### ASSIGNMENT
Using the entries that follow, collect the lines where the word "PBEsol" appears.

(Collected data entries)
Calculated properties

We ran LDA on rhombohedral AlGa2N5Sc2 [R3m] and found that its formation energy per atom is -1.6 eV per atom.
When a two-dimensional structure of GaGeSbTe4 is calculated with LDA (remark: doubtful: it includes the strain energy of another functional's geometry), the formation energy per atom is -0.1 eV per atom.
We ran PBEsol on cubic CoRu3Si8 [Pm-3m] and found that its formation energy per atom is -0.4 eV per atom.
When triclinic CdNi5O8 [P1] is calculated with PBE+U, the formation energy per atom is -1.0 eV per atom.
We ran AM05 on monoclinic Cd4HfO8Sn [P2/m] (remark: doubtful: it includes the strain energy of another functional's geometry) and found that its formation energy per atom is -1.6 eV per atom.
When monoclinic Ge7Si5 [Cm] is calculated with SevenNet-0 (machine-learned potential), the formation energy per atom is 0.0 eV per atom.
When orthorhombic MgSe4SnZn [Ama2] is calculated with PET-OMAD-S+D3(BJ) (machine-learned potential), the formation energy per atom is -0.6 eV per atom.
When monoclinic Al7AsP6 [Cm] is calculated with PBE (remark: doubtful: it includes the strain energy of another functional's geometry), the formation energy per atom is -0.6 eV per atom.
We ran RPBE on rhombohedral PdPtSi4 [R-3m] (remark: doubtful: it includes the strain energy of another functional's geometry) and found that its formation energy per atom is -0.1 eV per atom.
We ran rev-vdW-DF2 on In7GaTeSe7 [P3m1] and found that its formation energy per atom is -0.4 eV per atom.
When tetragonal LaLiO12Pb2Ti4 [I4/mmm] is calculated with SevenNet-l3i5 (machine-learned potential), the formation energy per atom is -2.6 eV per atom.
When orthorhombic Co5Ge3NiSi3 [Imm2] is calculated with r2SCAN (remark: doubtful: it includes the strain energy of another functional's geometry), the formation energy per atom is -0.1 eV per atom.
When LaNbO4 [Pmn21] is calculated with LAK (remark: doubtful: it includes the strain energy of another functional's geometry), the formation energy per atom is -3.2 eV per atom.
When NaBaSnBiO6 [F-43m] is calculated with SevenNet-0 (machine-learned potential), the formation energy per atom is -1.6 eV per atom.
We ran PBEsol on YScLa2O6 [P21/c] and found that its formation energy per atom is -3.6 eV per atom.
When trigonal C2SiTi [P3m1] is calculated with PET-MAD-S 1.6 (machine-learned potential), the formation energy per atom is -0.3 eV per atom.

### EXPECTED ANSWER
We ran PBEsol on cubic CoRu3Si8 [Pm-3m] and found that its formation energy per atom is -0.4 eV per atom.
We ran PBEsol on YScLa2O6 [P21/c] and found that its formation energy per atom is -3.6 eV per atom.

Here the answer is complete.